Prompt: Return, word for word, the lines of the listing below from the one with "substitutional on Cu" through the one with "atom (Ce(Mo)), 1", and no other lines.

Source data:
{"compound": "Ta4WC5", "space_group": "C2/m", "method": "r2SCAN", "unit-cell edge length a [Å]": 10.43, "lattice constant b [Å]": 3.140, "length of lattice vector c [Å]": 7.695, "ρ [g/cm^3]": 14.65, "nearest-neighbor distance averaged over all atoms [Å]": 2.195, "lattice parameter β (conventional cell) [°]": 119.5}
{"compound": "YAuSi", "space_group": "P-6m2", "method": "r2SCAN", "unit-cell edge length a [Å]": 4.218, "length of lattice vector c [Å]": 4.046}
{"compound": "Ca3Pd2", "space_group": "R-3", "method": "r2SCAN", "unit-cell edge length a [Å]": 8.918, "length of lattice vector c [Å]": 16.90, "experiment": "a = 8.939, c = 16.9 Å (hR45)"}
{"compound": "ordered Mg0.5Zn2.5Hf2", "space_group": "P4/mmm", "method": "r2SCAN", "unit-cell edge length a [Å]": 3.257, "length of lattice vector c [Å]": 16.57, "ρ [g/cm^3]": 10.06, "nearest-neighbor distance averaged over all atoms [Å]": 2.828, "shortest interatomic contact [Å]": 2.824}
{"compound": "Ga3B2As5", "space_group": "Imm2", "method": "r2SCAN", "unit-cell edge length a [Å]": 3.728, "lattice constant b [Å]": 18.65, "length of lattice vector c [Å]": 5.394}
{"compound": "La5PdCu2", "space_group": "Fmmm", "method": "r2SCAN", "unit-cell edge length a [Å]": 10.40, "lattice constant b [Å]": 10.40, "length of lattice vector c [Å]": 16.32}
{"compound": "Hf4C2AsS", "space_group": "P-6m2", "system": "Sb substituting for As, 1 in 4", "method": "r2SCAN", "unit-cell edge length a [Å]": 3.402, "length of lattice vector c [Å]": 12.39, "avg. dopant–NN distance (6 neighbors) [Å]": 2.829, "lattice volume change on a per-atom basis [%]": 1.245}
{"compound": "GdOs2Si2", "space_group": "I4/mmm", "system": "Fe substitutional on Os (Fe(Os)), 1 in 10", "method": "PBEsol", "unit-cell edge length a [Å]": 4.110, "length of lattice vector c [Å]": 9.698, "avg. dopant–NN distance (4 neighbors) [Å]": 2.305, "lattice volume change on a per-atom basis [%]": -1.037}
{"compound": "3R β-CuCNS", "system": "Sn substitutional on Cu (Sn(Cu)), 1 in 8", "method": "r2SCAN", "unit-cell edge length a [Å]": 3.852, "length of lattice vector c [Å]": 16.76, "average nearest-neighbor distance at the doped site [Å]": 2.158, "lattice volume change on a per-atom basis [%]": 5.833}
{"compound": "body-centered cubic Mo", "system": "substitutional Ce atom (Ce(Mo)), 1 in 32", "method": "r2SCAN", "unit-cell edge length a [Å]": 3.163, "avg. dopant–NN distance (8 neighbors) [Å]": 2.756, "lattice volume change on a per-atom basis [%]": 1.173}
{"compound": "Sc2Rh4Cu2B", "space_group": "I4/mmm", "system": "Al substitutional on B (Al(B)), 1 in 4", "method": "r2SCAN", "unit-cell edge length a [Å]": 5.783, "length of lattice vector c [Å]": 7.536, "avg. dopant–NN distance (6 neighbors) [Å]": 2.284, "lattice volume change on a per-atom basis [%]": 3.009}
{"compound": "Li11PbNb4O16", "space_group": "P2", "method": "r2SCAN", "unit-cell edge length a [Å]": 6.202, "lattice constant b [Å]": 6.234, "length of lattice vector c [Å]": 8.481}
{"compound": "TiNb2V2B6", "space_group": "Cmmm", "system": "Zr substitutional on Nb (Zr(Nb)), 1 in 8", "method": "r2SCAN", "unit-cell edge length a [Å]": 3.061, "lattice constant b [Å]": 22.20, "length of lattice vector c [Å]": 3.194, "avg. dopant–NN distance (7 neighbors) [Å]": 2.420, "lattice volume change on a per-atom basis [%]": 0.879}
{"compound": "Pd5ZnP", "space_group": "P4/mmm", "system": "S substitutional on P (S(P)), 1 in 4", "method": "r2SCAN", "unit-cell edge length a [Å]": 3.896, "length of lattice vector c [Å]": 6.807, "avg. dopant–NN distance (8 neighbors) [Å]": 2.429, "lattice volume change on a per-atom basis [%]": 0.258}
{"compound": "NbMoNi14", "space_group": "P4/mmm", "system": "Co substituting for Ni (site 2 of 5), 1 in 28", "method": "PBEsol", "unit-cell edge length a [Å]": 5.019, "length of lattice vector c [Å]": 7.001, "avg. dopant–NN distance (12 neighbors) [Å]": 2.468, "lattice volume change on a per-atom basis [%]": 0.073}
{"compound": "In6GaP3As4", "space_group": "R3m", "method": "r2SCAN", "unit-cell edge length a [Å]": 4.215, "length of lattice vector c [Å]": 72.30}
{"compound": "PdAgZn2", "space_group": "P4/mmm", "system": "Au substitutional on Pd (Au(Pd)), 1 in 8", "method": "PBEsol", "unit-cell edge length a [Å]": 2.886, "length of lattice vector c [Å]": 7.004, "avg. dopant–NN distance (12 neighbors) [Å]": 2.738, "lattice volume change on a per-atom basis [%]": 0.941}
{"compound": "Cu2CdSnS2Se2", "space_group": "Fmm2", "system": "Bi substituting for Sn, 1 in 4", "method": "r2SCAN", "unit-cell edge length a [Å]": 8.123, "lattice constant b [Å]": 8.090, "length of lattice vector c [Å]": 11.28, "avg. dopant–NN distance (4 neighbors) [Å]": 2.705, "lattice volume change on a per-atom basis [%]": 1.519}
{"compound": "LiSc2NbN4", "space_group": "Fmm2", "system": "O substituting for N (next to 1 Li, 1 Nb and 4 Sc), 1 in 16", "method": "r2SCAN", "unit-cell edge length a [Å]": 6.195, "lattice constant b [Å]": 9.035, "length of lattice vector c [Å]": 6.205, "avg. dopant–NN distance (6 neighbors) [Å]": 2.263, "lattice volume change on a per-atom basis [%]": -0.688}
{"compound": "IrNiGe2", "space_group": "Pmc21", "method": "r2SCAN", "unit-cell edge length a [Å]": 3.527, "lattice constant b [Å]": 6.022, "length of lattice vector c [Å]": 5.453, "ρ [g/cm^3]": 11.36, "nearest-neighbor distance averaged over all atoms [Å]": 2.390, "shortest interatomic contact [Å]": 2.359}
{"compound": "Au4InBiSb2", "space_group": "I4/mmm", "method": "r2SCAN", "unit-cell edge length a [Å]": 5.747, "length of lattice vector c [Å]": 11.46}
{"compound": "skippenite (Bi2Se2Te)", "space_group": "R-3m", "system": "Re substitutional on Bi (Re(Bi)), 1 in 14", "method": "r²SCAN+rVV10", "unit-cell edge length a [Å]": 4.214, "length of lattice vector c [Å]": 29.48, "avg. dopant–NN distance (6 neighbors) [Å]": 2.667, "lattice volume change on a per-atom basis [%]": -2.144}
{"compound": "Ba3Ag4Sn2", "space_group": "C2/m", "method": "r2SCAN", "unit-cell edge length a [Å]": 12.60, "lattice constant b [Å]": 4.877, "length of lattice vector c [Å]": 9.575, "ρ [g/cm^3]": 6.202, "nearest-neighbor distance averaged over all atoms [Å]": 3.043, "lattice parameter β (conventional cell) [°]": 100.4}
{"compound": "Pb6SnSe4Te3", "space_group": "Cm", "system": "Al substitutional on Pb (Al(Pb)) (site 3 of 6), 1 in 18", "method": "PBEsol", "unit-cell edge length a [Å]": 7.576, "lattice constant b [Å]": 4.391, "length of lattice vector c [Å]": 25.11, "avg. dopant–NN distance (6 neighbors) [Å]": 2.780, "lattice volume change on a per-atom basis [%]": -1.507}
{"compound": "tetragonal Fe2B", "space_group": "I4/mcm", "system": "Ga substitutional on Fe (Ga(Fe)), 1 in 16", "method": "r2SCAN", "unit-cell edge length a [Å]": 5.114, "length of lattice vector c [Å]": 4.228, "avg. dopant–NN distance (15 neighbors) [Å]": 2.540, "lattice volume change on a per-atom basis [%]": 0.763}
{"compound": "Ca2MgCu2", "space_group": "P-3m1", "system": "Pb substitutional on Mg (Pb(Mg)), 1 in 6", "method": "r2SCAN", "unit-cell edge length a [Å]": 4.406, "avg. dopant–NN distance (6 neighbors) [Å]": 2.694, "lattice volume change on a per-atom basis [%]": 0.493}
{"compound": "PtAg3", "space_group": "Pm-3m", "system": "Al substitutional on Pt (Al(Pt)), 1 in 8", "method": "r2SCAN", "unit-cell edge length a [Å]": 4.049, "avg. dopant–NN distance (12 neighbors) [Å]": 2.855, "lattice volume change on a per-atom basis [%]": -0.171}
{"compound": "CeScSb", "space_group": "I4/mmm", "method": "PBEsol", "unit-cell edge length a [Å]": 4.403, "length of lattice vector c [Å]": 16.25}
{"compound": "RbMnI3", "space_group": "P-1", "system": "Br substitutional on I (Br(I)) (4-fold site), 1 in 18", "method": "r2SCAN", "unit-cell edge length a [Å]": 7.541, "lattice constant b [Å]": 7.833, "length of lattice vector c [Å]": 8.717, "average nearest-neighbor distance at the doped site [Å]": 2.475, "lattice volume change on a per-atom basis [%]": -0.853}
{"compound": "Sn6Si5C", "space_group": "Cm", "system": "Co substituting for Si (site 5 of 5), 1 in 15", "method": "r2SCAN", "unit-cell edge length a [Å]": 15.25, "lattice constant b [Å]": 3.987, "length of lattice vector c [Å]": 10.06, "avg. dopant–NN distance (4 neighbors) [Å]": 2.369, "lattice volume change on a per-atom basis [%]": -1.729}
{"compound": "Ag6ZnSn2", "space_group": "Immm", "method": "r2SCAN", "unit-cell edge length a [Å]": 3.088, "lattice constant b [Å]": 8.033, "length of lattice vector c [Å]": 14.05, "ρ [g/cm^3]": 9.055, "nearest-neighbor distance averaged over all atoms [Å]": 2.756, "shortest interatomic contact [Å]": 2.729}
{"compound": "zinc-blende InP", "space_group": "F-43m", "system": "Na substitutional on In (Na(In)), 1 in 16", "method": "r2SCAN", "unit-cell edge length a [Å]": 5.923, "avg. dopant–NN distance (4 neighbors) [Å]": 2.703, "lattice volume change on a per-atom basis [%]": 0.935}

Exercise answer:
{"compound": "3R β-CuCNS", "system": "Sn substitutional on Cu (Sn(Cu)), 1 in 8", "method": "r2SCAN", "unit-cell edge length a [Å]": 3.852, "length of lattice vector c [Å]": 16.76, "average nearest-neighbor distance at the doped site [Å]": 2.158, "lattice volume change on a per-atom basis [%]": 5.833}
{"compound": "body-centered cubic Mo", "system": "substitutional Ce atom (Ce(Mo)), 1 in 32", "method": "r2SCAN", "unit-cell edge length a [Å]": 3.163, "avg. dopant–NN distance (8 neighbors) [Å]": 2.756, "lattice volume change on a per-atom basis [%]": 1.173}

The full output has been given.